WORK INSTRUCTIONS | When you reach the line that contains "F 3.981 7.626 45.069" in the data below, start reproducing lines exactly, and stop after the line that contains "F 1.54 1.365 17.238".
====== MATERIAL SUPPLIED ======
Relaxed structures: R-3 ZnPdF6(01-12) on P42/mnm Bi2MgO6(101)

2 cells of ZnPdF6(01-12) on 1 of Bi2MgO6(101), with [2-1-10] along [010]; the film is strained by +1.8% and −0.8% in the plane and −0.1% along its normal. The learned potential PET-MAD placed the film on the substrate, for up to three pairs of terminations. DFT then relaxed up to 6 Å on each side of the interface, with the rest of the substrate held and the rest of the film rigid, and the same atoms of each slab alone.

The interface (24 Bi, 72 F, 12 Mg, 72 O, 12 Pd and 12 Zn atoms), relaxed in r2SCAN+rVV10:
204
Lattice="4.826 0 0 0 10.8912 0 0 0 61.44" pbc="T T F"
O 4.189 9.279 6.834
O 1.123 1.878 6.979
Mg 0.104 0.228 7.319
O 3.939 6.31 8.168
O 3.425 0.867 8.408
Bi 4.743 8.208 8.419
Bi 2.211 2.668 8.461
O 1.532 4.602 8.476
O 1.132 9.967 8.562
O 3.926 3.34 9.541
Bi 4.825 5.258 9.76
O 1.027 7.15 9.872
O 3.432 8.84 9.866
Bi 2.454 10.693 9.951
O 1.424 1.64 10.071
O 3.351 5.902 11.147
O 3.898 0.513 11.234
Mg 4.81 2.365 11.309
Mg 2.415 7.761 11.301
O 0.912 4.215 11.366
O 1.498 9.623 11.461
O 3.368 2.984 12.612
O 3.871 8.429 12.612
Bi 2.413 4.867 12.746
Bi 0 10.312 12.746
O 0.927 1.306 12.848
O 1.486 6.751 12.848
O 3.34 0.062 14.087
O 3.899 5.508 14.087
Bi 2.413 1.947 14.189
Bi 0 7.393 14.189
O 1.458 3.83 14.324
O 0.955 9.275 14.324
O 3.899 2.623 15.513
O 3.34 8.068 15.513
Mg 0 4.476 15.631
Mg 2.413 9.922 15.631
O 1.486 0.883 15.749
O 0.927 6.329 15.749
O 3.368 5.122 16.938
O 3.871 10.568 16.938
Bi 0 1.559 17.073
Bi 2.413 7.005 17.073
O 0.927 3.444 17.175
O 1.486 8.89 17.175
O 3.34 2.201 18.414
O 3.899 7.646 18.414
Bi 2.413 4.085 18.516
Bi 0 9.531 18.516
O 0.955 0.522 18.65
O 1.458 5.968 18.65
O 3.899 4.761 19.84
O 3.34 10.207 19.84
Mg 2.413 1.169 19.957
Mg 0 6.614 19.957
O 1.486 3.022 20.075
O 0.927 8.467 20.075
O 3.871 1.815 21.265
O 3.368 7.261 21.265
Bi 0 3.698 21.399
Bi 2.413 9.143 21.399
O 1.486 0.137 21.501
O 0.927 5.583 21.501
O 3.34 4.339 22.74
O 3.899 9.785 22.74
Bi 0 0.778 22.842
Bi 2.413 6.224 22.842
O 0.955 2.661 22.976
O 1.458 8.107 22.976
O 3.34 1.454 24.166
O 3.899 6.9 24.166
Mg 2.413 3.307 24.284
Mg 0 8.753 24.284
O 1.486 5.16 24.401
O 0.927 10.606 24.401
O 3.871 3.953 25.591
O 3.368 9.399 25.591
Bi 2.413 0.391 25.725
Bi 0 5.836 25.725
O 1.486 2.275 25.827
O 0.927 7.721 25.827
O 3.899 1.032 27.066
O 3.34 6.478 27.066
Bi 0 2.917 27.168
Bi 2.413 8.362 27.168
O 0.914 4.815 27.343
O 1.489 10.244 27.334
O 3.244 3.576 28.402
O 3.962 9.004 28.468
Mg 2.413 5.455 28.62
Mg 0.018 10.88 28.616
O 0.914 1.862 28.708
O 1.501 7.32 28.738
O 3.371 0.611 29.833
O 3.864 6.099 29.932
Bi 2.407 2.515 30.018
Bi 0.019 7.966 30.067
O 1.621 4.454 30.356
O 0.827 9.879 30.393
O 4.101 3.101 31.052
O 3.144 8.555 31.216
Bi 4.742 4.975 31.451
Bi 2.54 10.581 31.471
O 1.518 1.502 31.583
O 0.997 6.838 31.59
Mg 2.606 7.345 32.739
O 3.537 5.598 32.969
O 3.725 10.822 33.048
F 0.044 3.081 33.317
F 4.388 8.175 33.372
F 1.988 8.909 34.07
F 1.492 6.405 34.28
F 1.428 0.882 34.391
F 2.358 3.479 34.356
Zn 3.316 5.123 34.852
Zn 3.191 10.881 34.861
Pd 0.781 2.594 34.982
Pd 0.546 7.966 34.976
F 4.018 1.679 35.556
F 0.122 4.291 35.599
F 3.913 6.935 35.645
F 4.599 9.593 35.578
F 1.516 7.767 36.627
F 1.583 2.202 36.698
F 2.47 5 36.694
F 2.436 10.467 36.689
F 4.735 0.323 37.907
F 3.995 3.125 37.933
F 4.754 5.771 37.936
F 3.976 8.553 37.951
Zn 0.775 2.057 38.48
Pd 3.195 4.784 38.465
Zn 0.787 7.509 38.476
Pd 3.188 10.23 38.459
F 2.399 1.007 39.009
F 1.645 3.789 39.029
F 2.399 6.453 39.009
F 1.645 9.235 39.029
F 3.959 4.546 40.209
F 3.959 9.991 40.209
F 0.012 1.831 40.294
F 0.012 7.277 40.294
F 2.325 2.585 41.473
F 1.568 5.372 41.49
F 2.325 8.031 41.473
F 1.568 10.818 41.49
Pd 0.778 1.593 42.042
Zn 3.188 4.316 42.041
Pd 0.778 7.039 42.042
Zn 3.188 9.761 42.041
F 4.058 0.597 42.608
F 4.812 3.261 42.589
F 4.058 6.043 42.608
F 4.812 8.706 42.589
F 1.546 1.354 43.788
F 1.546 6.799 43.788
F 2.425 4.085 43.874
F 2.425 9.531 43.874
F 3.981 2.18 45.069
F 4.738 4.839 45.052
F 3.981 7.626 45.069
F 4.738 10.285 45.052
Zn 0.775 1.124 45.62
Pd 3.191 3.847 45.622
Zn 0.775 6.569 45.62
Pd 3.191 9.293 45.622
F 2.399 0.069 46.169
F 1.645 2.851 46.188
F 2.399 5.515 46.169
F 1.645 8.297 46.188
F 3.959 3.608 47.368
F 3.959 9.053 47.368
F 0.012 0.893 47.454
F 0.012 6.339 47.454
F 2.325 1.647 48.632
F 1.568 4.434 48.649
F 2.325 7.093 48.632
F 1.568 9.88 48.649
Pd 0.781 0.655 49.191
Zn 3.177 3.374 49.232
Pd 0.781 6.101 49.191
Zn 3.177 8.82 49.232
F 4.804 2.312 49.764
F 4.076 5.095 49.788
F 4.804 7.757 49.764
F 4.076 10.541 49.788
F 1.599 0.414 50.913
F 1.599 5.86 50.913
F 2.438 3.149 51.074
F 2.438 8.595 51.074
F 4.021 1.261 52.362
F 4.699 3.986 52.372
F 4.021 6.706 52.362
F 4.699 9.432 52.372
Zn 0.843 0.221 52.702
Zn 0.843 5.667 52.702
Pd 3.174 2.921 52.891
Pd 3.174 8.367 52.891
F 1.649 1.86 53.428
F 2.305 4.565 53.44
F 1.649 7.305 53.428
F 2.305 10.011 53.44
F 3.883 2.721 54.596
F 3.883 8.167 54.596

The strained slab of R-3 ZnPdF6(01-12) alone (72 F, 12 Pd and 12 Zn atoms), relaxed in r2SCAN+rVV10:
96
Lattice="4.826 0 0 0 10.8912 0 0 0 34.56" pbc="T T F"
F 0.082 2.732 6.518
F 0.083 8.177 6.518
F 1.654 0.888 7.676
F 2.313 3.582 7.701
F 1.654 6.332 7.675
F 2.314 9.027 7.701
Pd 0.785 2.527 8.227
Pd 0.786 7.972 8.228
Zn 3.115 5.229 8.419
Zn 3.115 10.675 8.419
F 4.081 1.469 8.737
F 4.762 4.184 8.748
F 4.082 6.914 8.737
F 4.762 9.629 8.748
F 1.514 2.293 10.04
F 1.515 7.738 10.041
F 2.36 5.026 10.206
F 2.36 10.472 10.206
F 4.708 0.35 11.332
F 4.708 5.795 11.332
F 3.981 3.145 11.358
F 3.981 8.59 11.358
Zn 0.781 2.075 11.876
Pd 3.178 4.796 11.925
Zn 0.781 7.521 11.876
Pd 3.178 10.242 11.925
F 2.393 1.018 12.459
F 1.639 3.8 12.478
F 2.393 6.464 12.459
F 1.639 9.246 12.478
F 0.006 1.843 13.744
F 3.953 4.557 13.658
F 0.006 7.288 13.744
F 3.953 10.003 13.658
F 2.32 2.597 14.922
F 1.562 5.383 14.939
F 2.32 8.042 14.922
F 1.562 10.829 14.939
Pd 0.772 1.605 15.491
Zn 3.183 4.327 15.49
Pd 0.772 7.05 15.491
Zn 3.183 9.772 15.49
F 4.806 3.272 16.038
F 4.806 8.718 16.038
F 4.052 0.609 16.058
F 4.052 6.054 16.058
F 1.54 1.365 17.238
F 1.54 6.811 17.238
F 2.419 4.096 17.323
F 2.419 9.542 17.323
F 3.975 2.192 18.519
F 4.733 4.85 18.502
F 3.975 7.637 18.519
F 4.733 10.296 18.502
Zn 0.77 1.135 19.07
Pd 3.185 3.858 19.071
Zn 0.77 6.581 19.07
Pd 3.185 9.304 19.071
F 2.393 0.08 19.618
F 1.639 2.862 19.637
F 2.393 5.526 19.618
F 1.639 8.308 19.637
F 3.953 3.619 20.817
F 3.953 9.064 20.817
F 0.006 0.905 20.903
F 0.006 6.35 20.903
F 2.32 1.659 22.081
F 1.562 4.445 22.099
F 2.32 7.104 22.081
F 1.562 9.891 22.099
Pd 0.775 0.667 22.641
Pd 0.775 6.112 22.641
Zn 3.171 3.386 22.681
Zn 3.171 8.831 22.681
F 4.798 2.323 23.214
F 4.07 5.107 23.237
F 4.798 7.769 23.214
F 4.07 10.552 23.237
F 1.593 0.425 24.362
F 1.593 5.871 24.362
F 2.432 3.16 24.524
F 2.432 8.606 24.524
F 4.016 1.272 25.811
F 4.693 3.998 25.822
F 4.016 6.717 25.811
F 4.693 9.443 25.822
Zn 0.837 0.233 26.151
Zn 0.837 5.678 26.151
Pd 3.168 2.932 26.34
Pd 3.168 8.378 26.34
F 1.643 1.871 26.877
F 2.299 4.576 26.889
F 1.643 7.317 26.877
F 2.299 10.022 26.889
F 3.877 2.733 28.045
F 3.877 8.178 28.045

The interface (24 Bi, 72 F, 12 Mg, 72 O, 12 Pd and 12 Zn atoms), relaxed in r2SCAN+rVV10:
204
Lattice="4.826 0 0 0 10.8912 0 0 0 61.44" pbc="T T F"
O 4.08 1.371 6.944
O 3.162 6.817 6.946
O 1.143 4.669 7.024
O 1.264 10.111 7.022
Bi 0.09 3.08 7.418
Bi 2.325 8.527 7.418
Mg 0.045 0.154 8.55
Mg 2.367 5.6 8.548
O 3.429 3.827 8.636
O 3.806 9.275 8.643
O 1.087 1.927 8.809
O 1.323 7.371 8.804
O 3.442 0.859 10.005
O 3.798 6.303 10.004
O 1.396 4.546 10.119
O 1.015 9.992 10.123
Bi 2.447 2.72 10.16
Bi 4.793 8.164 10.159
O 3.877 3.389 11.498
O 3.365 8.834 11.501
Bi 4.825 5.257 11.551
Bi 2.416 10.703 11.552
O 1.462 1.679 11.698
O 0.951 7.125 11.699
O 3.899 0.484 12.879
O 3.34 5.93 12.879
Mg 0 2.338 12.997
Mg 2.413 7.783 12.997
O 0.927 4.191 13.115
O 1.486 9.636 13.115
O 3.368 2.984 14.304
O 3.871 8.429 14.304
Bi 2.413 4.867 14.438
Bi 0 10.312 14.438
O 0.927 1.306 14.541
O 1.486 6.751 14.541
O 3.34 0.062 15.779
O 3.899 5.508 15.779
Bi 2.413 1.947 15.882
Bi 0 7.393 15.882
O 1.458 3.83 16.016
O 0.955 9.275 16.016
O 3.899 2.623 17.205
O 3.34 8.068 17.205
Mg 0 4.476 17.323
Mg 2.413 9.922 17.323
O 1.486 0.883 17.441
O 0.927 6.329 17.441
O 3.368 5.122 18.631
O 3.871 10.568 18.631
Bi 0 1.559 18.765
Bi 2.413 7.005 18.765
O 0.927 3.444 18.867
O 1.486 8.89 18.867
O 3.34 2.201 20.106
O 3.899 7.646 20.106
Bi 2.413 4.085 20.208
Bi 0 9.531 20.208
O 0.955 0.522 20.342
O 1.458 5.968 20.342
O 3.899 4.761 21.532
O 3.34 10.207 21.532
Mg 2.413 1.169 21.649
Mg 0 6.614 21.649
O 1.486 3.022 21.767
O 0.927 8.467 21.767
O 3.871 1.815 22.957
O 3.368 7.261 22.957
Bi 0 3.698 23.091
Bi 2.413 9.143 23.091
O 1.486 0.137 23.193
O 0.927 5.583 23.193
O 3.34 4.339 24.432
O 3.899 9.785 24.432
Bi 0 0.778 24.534
Bi 2.413 6.224 24.534
O 0.955 2.661 24.668
O 1.458 8.107 24.668
O 3.34 1.454 25.858
O 3.899 6.9 25.858
Mg 2.413 3.307 25.976
Mg 0 8.753 25.976
O 1.486 5.16 26.094
O 0.927 10.606 26.094
O 3.898 3.97 27.245
O 3.364 9.404 27.296
Bi 2.398 0.384 27.416
Bi 0.004 5.844 27.423
O 1.468 2.262 27.465
O 0.93 7.721 27.53
O 3.85 1.063 28.736
Bi 0.032 2.931 28.802
O 3.38 6.503 28.815
Bi 2.415 8.356 28.86
O 0.997 4.809 28.984
O 1.453 10.223 29.041
O 3.424 3.63 30.092
O 3.884 9.054 30.217
Mg 4.708 0.03 30.285
O 0.978 1.771 30.272
Mg 2.404 5.413 30.442
O 1.521 7.344 30.48
Bi 2.488 2.429 31.52
O 3.484 0.774 31.707
O 3.875 6.024 31.72
Bi 4.696 7.777 31.665
O 1.624 4.117 32.015
O 0.38 9.414 32.681
F 1.47 6.764 33.063
F 1.211 1.404 33.198
F 3.63 2.34 34.124
F 3.739 7.679 34.182
F 3.079 4.979 34.272
F 2.998 10.487 34.307
Zn 4.738 9.462 34.572
Pd 2.177 1.237 34.838
Zn 4.625 3.957 34.837
Pd 2.24 6.639 34.797
F 1.355 2.909 35.346
F 0.702 5.629 35.35
F 1.41 8.282 35.311
F 0.706 0.206 35.457
F 3.059 1.063 36.532
F 3.044 6.462 36.534
F 3.865 3.732 36.645
F 3.993 9.194 36.554
F 0.664 1.847 37.815
F 1.396 4.506 37.793
F 0.663 7.289 37.797
F 1.43 9.935 37.796
Pd 4.695 8.953 38.332
Zn 2.283 0.773 38.359
Pd 4.684 3.506 38.363
Zn 2.277 6.237 38.359
F 3.145 2.511 38.914
F 3.898 5.174 38.895
F 3.145 7.956 38.914
F 3.898 10.62 38.895
F 0.633 3.267 40.094
F 0.633 8.713 40.094
F 1.512 0.553 40.18
F 1.512 5.999 40.18
F 3.825 1.307 41.358
F 3.068 4.094 41.375
F 3.825 6.753 41.358
F 3.068 9.539 41.375
Pd 2.277 0.315 41.928
Zn 4.688 3.037 41.926
Pd 2.277 5.761 41.928
Zn 4.688 8.483 41.926
F 1.485 1.982 42.475
F 0.732 4.764 42.494
F 1.485 7.428 42.475
F 0.732 10.21 42.494
F 3.046 0.075 43.674
F 3.046 5.521 43.674
F 3.925 2.807 43.76
F 3.925 8.252 43.76
F 1.412 3.561 44.938
F 1.412 9.006 44.938
F 0.655 0.902 44.955
F 0.655 6.347 44.955
Pd 4.691 2.569 45.507
Zn 2.275 5.291 45.506
Pd 4.691 8.014 45.507
Zn 2.275 10.736 45.506
F 3.145 1.573 46.074
F 3.898 4.236 46.054
F 3.145 7.018 46.074
F 3.898 9.682 46.054
F 0.633 2.329 47.254
F 1.512 5.061 47.339
F 0.633 7.775 47.254
F 1.512 10.506 47.339
F 3.825 0.369 48.518
F 3.068 3.156 48.535
F 3.825 5.815 48.518
F 3.068 8.601 48.535
Zn 4.676 2.096 49.117
Pd 2.28 4.823 49.077
Zn 4.676 7.541 49.117
Pd 2.28 10.268 49.077
F 1.478 1.033 49.65
F 1.478 6.479 49.65
F 0.749 3.817 49.673
F 0.749 9.263 49.673
F 3.098 4.581 50.798
F 3.098 10.027 50.798
F 3.938 1.871 50.96
F 3.938 7.316 50.96
F 0.695 5.428 52.247
F 0.695 10.873 52.247
F 1.372 2.708 52.258
F 1.372 8.153 52.258
Zn 2.342 4.388 52.587
Zn 2.342 9.834 52.587
Pd 4.674 1.643 52.776
Pd 4.674 7.088 52.776
F 3.149 0.581 53.313
F 3.804 3.287 53.325
F 3.149 6.027 53.313
F 3.804 8.732 53.325
F 0.557 1.443 54.482
F 0.557 6.888 54.482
======
RESPONSE TO THIS EXERCISE |
F 3.981 7.626 45.069
F 4.738 10.285 45.052
Zn 0.775 1.124 45.62
Pd 3.191 3.847 45.622
Zn 0.775 6.569 45.62
Pd 3.191 9.293 45.622
F 2.399 0.069 46.169
F 1.645 2.851 46.188
F 2.399 5.515 46.169
F 1.645 8.297 46.188
F 3.959 3.608 47.368
F 3.959 9.053 47.368
F 0.012 0.893 47.454
F 0.012 6.339 47.454
F 2.325 1.647 48.632
F 1.568 4.434 48.649
F 2.325 7.093 48.632
F 1.568 9.88 48.649
Pd 0.781 0.655 49.191
Zn 3.177 3.374 49.232
Pd 0.781 6.101 49.191
Zn 3.177 8.82 49.232
F 4.804 2.312 49.764
F 4.076 5.095 49.788
F 4.804 7.757 49.764
F 4.076 10.541 49.788
F 1.599 0.414 50.913
F 1.599 5.86 50.913
F 2.438 3.149 51.074
F 2.438 8.595 51.074
F 4.021 1.261 52.362
F 4.699 3.986 52.372
F 4.021 6.706 52.362
F 4.699 9.432 52.372
Zn 0.843 0.221 52.702
Zn 0.843 5.667 52.702
Pd 3.174 2.921 52.891
Pd 3.174 8.367 52.891
F 1.649 1.86 53.428
F 2.305 4.565 53.44
F 1.649 7.305 53.428
F 2.305 10.011 53.44
F 3.883 2.721 54.596
F 3.883 8.167 54.596

The strained slab of R-3 ZnPdF6(01-12) alone (72 F, 12 Pd and 12 Zn atoms), relaxed in r2SCAN+rVV10:
96
Lattice="4.826 0 0 0 10.8912 0 0 0 34.56" pbc="T T F"
F 0.082 2.732 6.518
F 0.083 8.177 6.518
F 1.654 0.888 7.676
F 2.313 3.582 7.701
F 1.654 6.332 7.675
F 2.314 9.027 7.701
Pd 0.785 2.527 8.227
Pd 0.786 7.972 8.228
Zn 3.115 5.229 8.419
Zn 3.115 10.675 8.419
F 4.081 1.469 8.737
F 4.762 4.184 8.748
F 4.082 6.914 8.737
F 4.762 9.629 8.748
F 1.514 2.293 10.04
F 1.515 7.738 10.041
F 2.36 5.026 10.206
F 2.36 10.472 10.206
F 4.708 0.35 11.332
F 4.708 5.795 11.332
F 3.981 3.145 11.358
F 3.981 8.59 11.358
Zn 0.781 2.075 11.876
Pd 3.178 4.796 11.925
Zn 0.781 7.521 11.876
Pd 3.178 10.242 11.925
F 2.393 1.018 12.459
F 1.639 3.8 12.478
F 2.393 6.464 12.459
F 1.639 9.246 12.478
F 0.006 1.843 13.744
F 3.953 4.557 13.658
F 0.006 7.288 13.744
F 3.953 10.003 13.658
F 2.32 2.597 14.922
F 1.562 5.383 14.939
F 2.32 8.042 14.922
F 1.562 10.829 14.939
Pd 0.772 1.605 15.491
Zn 3.183 4.327 15.49
Pd 0.772 7.05 15.491
Zn 3.183 9.772 15.49
F 4.806 3.272 16.038
F 4.806 8.718 16.038
F 4.052 0.609 16.058
F 4.052 6.054 16.058
F 1.54 1.365 17.238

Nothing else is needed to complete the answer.